:: What is required ::
Copy the entries exactly, through the "PBEsol + harmonic" line.

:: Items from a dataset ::
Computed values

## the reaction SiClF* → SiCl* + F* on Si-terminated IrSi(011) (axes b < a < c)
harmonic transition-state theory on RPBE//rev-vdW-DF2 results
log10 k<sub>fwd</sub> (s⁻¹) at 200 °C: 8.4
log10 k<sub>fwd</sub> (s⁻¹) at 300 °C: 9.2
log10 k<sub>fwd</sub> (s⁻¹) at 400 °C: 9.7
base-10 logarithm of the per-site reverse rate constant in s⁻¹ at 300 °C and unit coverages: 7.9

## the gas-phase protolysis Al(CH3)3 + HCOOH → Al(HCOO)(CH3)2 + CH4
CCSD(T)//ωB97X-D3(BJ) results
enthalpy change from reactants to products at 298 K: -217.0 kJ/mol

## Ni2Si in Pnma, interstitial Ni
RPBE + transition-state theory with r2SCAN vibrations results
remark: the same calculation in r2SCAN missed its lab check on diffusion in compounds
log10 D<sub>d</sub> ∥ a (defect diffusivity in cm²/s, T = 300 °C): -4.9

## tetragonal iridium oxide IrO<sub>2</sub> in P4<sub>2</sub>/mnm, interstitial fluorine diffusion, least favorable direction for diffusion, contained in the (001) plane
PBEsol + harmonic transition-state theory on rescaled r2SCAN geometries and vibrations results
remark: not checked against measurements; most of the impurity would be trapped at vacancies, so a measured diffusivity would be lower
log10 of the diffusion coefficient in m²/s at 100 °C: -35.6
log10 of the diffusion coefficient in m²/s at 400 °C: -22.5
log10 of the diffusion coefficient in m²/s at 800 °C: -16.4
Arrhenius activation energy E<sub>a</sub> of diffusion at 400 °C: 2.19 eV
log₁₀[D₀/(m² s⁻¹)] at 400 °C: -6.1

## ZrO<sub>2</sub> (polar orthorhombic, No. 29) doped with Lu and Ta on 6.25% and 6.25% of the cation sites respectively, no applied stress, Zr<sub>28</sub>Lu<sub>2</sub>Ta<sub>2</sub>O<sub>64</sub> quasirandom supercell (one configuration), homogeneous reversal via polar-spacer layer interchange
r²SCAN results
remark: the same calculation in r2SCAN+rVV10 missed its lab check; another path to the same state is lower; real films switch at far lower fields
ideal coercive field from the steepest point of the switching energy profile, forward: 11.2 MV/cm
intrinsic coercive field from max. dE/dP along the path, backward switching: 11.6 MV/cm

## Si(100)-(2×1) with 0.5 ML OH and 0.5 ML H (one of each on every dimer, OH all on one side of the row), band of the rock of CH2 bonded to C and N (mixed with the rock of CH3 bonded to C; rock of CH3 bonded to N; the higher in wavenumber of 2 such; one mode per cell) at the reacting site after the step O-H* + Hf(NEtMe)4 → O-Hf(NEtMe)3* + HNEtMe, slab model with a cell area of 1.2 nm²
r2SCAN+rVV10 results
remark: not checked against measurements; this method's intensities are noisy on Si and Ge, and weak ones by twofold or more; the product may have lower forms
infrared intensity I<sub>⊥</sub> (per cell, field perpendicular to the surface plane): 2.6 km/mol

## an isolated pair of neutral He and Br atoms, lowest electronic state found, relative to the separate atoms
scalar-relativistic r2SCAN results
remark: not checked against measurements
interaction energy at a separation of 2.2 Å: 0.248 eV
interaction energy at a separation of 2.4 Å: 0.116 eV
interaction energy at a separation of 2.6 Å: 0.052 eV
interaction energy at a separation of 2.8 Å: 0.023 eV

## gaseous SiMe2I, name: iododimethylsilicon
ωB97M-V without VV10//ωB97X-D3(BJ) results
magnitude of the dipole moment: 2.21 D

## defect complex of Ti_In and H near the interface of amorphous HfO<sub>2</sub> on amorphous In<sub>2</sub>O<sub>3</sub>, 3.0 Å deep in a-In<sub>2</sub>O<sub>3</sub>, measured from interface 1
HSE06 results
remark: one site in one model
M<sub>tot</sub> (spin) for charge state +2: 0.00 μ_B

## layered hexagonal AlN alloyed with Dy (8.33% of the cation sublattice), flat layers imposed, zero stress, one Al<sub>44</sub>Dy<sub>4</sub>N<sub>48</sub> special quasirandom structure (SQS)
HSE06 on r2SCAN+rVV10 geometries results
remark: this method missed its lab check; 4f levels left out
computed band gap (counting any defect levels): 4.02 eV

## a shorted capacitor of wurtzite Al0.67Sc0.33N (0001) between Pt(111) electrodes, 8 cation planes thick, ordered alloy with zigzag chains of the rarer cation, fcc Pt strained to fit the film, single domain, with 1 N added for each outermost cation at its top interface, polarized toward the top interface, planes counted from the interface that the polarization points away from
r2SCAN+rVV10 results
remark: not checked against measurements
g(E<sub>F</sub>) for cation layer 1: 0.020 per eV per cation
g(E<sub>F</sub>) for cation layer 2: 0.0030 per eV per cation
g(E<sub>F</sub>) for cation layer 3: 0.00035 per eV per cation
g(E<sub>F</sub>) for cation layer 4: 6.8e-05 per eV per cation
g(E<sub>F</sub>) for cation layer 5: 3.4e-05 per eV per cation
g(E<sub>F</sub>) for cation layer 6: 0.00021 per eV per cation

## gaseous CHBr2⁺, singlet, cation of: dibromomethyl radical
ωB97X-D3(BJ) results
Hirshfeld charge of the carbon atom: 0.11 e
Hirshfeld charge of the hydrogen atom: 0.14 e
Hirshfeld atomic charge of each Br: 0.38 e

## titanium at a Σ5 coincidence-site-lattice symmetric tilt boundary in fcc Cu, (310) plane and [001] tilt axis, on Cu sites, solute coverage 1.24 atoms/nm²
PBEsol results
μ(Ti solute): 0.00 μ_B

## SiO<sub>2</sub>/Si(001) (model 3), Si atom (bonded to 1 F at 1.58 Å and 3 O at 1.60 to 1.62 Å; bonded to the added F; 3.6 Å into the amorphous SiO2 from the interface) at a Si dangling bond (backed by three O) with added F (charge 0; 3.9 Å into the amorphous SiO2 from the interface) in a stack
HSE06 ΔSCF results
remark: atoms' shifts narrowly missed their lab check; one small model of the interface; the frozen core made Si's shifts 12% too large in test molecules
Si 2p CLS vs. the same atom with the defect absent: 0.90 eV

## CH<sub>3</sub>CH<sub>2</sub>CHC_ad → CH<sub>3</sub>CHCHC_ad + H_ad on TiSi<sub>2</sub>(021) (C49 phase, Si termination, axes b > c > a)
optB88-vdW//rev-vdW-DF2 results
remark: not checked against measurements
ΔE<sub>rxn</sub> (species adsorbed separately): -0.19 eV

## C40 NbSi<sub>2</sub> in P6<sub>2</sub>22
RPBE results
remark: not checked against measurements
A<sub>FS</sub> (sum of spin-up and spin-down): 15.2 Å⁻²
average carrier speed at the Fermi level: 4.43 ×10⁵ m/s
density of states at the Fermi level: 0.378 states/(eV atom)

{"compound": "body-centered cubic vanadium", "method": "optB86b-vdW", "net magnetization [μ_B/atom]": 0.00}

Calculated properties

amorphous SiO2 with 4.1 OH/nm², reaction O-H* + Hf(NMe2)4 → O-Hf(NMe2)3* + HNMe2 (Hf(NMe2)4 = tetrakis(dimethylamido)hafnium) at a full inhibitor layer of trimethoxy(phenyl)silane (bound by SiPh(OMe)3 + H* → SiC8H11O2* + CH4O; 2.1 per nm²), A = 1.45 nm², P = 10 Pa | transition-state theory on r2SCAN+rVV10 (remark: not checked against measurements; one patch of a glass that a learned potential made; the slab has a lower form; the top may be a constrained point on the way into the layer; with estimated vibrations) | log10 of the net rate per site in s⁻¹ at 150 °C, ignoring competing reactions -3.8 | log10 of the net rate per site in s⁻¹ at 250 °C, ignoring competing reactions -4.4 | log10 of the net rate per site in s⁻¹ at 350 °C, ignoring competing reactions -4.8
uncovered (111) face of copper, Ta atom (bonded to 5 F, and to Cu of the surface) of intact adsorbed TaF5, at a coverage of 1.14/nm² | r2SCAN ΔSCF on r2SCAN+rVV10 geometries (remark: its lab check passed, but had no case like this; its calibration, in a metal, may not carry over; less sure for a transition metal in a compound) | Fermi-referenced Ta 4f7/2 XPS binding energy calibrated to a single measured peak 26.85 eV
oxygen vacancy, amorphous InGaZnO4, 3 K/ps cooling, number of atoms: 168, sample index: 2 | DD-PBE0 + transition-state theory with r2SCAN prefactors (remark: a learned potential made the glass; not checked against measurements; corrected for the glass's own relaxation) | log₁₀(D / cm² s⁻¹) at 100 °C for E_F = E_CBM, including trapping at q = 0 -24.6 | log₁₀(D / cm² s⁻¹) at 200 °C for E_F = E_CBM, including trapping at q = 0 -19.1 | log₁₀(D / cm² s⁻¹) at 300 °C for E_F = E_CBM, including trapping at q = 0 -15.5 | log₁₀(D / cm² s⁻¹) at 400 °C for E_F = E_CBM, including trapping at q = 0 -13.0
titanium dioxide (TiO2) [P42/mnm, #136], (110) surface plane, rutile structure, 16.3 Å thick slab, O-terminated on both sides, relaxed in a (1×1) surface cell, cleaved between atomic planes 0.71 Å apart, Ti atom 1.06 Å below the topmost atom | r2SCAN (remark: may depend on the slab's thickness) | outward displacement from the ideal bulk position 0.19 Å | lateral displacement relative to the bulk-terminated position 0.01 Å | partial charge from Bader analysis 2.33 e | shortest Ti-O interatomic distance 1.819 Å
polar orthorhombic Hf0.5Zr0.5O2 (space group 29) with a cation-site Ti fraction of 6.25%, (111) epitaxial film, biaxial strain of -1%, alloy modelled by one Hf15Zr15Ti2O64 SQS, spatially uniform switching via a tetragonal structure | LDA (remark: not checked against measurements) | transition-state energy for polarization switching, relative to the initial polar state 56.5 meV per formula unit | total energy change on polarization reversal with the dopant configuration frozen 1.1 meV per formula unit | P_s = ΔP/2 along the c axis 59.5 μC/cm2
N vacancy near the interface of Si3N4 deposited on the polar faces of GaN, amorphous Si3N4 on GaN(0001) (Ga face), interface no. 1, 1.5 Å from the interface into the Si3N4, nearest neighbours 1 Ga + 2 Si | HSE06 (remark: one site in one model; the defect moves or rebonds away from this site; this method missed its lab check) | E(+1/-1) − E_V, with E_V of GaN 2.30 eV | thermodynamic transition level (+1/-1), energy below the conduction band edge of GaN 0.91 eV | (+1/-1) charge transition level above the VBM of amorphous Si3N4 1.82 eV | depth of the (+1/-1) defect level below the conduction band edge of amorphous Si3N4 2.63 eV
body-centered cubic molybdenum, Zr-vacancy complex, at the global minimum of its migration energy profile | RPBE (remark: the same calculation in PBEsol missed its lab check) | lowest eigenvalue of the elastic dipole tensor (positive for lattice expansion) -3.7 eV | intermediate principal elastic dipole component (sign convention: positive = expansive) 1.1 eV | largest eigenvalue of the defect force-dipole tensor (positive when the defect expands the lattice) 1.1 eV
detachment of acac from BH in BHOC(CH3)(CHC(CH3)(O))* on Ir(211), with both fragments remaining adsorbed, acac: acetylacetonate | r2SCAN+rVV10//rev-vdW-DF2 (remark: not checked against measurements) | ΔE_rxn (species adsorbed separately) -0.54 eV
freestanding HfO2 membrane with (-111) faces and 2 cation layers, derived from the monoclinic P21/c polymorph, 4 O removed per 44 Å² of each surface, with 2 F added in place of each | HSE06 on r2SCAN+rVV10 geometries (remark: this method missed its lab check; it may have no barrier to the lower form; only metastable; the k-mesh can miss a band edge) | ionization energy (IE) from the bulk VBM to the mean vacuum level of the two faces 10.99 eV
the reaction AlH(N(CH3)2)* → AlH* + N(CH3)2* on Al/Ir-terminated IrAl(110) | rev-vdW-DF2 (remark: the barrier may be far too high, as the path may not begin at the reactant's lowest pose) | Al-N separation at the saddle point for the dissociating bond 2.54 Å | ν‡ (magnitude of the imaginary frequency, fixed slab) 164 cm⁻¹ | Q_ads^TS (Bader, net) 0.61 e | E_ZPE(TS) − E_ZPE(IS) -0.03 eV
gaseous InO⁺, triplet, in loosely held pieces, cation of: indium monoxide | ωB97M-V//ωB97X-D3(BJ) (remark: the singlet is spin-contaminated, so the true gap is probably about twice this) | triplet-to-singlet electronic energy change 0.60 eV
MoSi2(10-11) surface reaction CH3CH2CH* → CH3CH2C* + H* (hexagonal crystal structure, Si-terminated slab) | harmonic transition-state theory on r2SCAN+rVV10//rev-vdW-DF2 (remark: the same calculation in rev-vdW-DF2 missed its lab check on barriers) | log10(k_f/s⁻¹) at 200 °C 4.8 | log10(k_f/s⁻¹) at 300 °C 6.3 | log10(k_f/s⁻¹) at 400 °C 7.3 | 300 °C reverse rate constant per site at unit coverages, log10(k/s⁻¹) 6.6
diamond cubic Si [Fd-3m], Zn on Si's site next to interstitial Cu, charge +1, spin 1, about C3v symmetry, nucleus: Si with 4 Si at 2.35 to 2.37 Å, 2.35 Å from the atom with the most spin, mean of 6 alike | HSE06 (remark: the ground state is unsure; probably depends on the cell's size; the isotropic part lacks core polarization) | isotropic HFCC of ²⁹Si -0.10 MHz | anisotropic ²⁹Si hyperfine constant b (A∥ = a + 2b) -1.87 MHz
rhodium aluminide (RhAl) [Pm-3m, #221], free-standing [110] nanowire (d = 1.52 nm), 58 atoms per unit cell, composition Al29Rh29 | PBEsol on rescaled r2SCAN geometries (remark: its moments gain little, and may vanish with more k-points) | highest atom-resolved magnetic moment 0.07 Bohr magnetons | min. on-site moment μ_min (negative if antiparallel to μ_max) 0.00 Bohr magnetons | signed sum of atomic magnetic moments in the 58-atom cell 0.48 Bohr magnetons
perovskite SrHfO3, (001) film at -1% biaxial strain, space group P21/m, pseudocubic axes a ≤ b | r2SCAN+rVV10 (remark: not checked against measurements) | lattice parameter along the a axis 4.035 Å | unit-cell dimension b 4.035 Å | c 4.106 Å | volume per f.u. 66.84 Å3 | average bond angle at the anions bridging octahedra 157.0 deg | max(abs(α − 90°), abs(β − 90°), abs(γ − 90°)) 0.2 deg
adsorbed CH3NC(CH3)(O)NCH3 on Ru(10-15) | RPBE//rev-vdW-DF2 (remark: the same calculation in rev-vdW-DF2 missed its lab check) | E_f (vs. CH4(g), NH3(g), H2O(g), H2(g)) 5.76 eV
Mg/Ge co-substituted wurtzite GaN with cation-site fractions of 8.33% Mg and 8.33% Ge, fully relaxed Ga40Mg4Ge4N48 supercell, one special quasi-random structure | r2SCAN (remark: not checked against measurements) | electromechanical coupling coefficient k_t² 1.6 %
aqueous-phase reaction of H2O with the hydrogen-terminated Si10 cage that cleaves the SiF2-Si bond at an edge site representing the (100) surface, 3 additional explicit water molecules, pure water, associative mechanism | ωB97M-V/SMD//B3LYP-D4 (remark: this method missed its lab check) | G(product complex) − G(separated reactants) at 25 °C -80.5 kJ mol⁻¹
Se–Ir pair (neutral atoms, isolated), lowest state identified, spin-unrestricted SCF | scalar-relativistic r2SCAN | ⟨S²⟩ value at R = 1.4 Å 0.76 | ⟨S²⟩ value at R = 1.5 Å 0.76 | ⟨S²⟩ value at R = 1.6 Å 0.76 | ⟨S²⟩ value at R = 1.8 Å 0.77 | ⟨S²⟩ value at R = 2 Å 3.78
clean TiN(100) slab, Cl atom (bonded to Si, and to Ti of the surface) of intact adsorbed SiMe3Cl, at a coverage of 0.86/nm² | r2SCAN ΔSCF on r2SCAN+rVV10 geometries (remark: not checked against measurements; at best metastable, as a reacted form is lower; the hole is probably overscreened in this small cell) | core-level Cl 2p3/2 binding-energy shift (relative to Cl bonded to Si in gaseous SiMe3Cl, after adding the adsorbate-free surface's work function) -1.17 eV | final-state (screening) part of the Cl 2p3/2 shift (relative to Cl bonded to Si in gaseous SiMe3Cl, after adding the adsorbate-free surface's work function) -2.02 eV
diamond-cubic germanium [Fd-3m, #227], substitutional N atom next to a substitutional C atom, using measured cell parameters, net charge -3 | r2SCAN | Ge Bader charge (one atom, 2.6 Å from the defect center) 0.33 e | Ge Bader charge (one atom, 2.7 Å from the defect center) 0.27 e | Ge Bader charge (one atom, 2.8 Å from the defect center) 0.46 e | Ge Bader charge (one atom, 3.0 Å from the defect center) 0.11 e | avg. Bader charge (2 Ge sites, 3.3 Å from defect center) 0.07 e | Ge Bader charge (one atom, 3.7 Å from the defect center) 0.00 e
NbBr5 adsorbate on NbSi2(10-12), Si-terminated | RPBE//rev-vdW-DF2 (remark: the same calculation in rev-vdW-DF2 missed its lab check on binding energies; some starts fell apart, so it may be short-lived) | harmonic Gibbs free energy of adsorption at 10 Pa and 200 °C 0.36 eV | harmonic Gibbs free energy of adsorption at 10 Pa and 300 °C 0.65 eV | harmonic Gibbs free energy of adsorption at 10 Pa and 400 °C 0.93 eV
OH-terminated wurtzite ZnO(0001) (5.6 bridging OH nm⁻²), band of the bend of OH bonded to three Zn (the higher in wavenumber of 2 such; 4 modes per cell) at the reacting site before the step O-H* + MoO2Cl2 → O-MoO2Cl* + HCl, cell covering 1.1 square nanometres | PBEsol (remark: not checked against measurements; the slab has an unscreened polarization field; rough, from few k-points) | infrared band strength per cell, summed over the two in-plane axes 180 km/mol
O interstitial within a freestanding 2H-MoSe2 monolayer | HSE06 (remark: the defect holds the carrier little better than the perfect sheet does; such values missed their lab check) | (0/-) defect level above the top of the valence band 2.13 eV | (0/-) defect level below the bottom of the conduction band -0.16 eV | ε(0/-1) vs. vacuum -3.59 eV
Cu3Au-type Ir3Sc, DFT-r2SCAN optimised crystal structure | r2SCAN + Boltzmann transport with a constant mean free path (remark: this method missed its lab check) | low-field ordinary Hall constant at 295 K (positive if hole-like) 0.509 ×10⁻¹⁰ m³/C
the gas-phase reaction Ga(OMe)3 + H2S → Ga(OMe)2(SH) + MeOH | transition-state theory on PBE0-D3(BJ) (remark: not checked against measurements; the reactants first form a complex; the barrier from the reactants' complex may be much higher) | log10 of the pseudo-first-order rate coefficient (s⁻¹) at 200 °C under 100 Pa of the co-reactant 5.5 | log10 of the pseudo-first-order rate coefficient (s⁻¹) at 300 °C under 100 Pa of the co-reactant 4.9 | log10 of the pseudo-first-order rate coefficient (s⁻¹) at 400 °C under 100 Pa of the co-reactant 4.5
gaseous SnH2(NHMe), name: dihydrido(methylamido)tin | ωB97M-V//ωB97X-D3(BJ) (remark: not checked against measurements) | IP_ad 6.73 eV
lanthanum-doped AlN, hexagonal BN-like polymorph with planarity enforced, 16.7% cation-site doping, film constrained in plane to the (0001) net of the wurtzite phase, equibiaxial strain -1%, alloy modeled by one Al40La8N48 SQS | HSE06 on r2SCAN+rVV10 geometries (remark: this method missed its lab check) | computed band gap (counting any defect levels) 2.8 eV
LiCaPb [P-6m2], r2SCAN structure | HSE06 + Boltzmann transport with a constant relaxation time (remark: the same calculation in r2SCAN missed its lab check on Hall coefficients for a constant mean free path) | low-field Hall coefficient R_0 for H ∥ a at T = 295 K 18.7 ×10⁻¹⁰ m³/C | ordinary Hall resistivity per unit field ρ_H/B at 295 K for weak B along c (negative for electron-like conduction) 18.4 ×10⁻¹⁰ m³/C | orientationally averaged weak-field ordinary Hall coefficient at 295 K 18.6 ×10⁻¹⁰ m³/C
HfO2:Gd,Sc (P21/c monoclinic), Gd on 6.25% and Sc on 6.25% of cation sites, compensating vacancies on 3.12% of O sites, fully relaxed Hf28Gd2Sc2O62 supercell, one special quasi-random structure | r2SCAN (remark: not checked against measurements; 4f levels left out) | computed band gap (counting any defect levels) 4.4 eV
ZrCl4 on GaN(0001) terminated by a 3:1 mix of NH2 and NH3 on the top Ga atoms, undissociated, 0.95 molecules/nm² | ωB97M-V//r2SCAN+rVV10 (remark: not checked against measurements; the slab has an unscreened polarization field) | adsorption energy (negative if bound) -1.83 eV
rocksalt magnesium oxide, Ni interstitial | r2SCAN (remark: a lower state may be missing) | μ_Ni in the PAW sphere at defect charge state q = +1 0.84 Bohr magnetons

:: Your solution ::
Computed values

## the reaction SiClF* → SiCl* + F* on Si-terminated IrSi(011) (axes b < a < c)
harmonic transition-state theory on RPBE//rev-vdW-DF2 results
log10 k<sub>fwd</sub> (s⁻¹) at 200 °C: 8.4
log10 k<sub>fwd</sub> (s⁻¹) at 300 °C: 9.2
log10 k<sub>fwd</sub> (s⁻¹) at 400 °C: 9.7
base-10 logarithm of the per-site reverse rate constant in s⁻¹ at 300 °C and unit coverages: 7.9

## the gas-phase protolysis Al(CH3)3 + HCOOH → Al(HCOO)(CH3)2 + CH4
CCSD(T)//ωB97X-D3(BJ) results
enthalpy change from reactants to products at 298 K: -217.0 kJ/mol

## Ni2Si in Pnma, interstitial Ni
RPBE + transition-state theory with r2SCAN vibrations results
remark: the same calculation in r2SCAN missed its lab check on diffusion in compounds
log10 D<sub>d</sub> ∥ a (defect diffusivity in cm²/s, T = 300 °C): -4.9

## tetragonal iridium oxide IrO<sub>2</sub> in P4<sub>2</sub>/mnm, interstitial fluorine diffusion, least favorable direction for diffusion, contained in the (001) plane
PBEsol + harmonic transition-state theory on rescaled r2SCAN geometries and vibrations results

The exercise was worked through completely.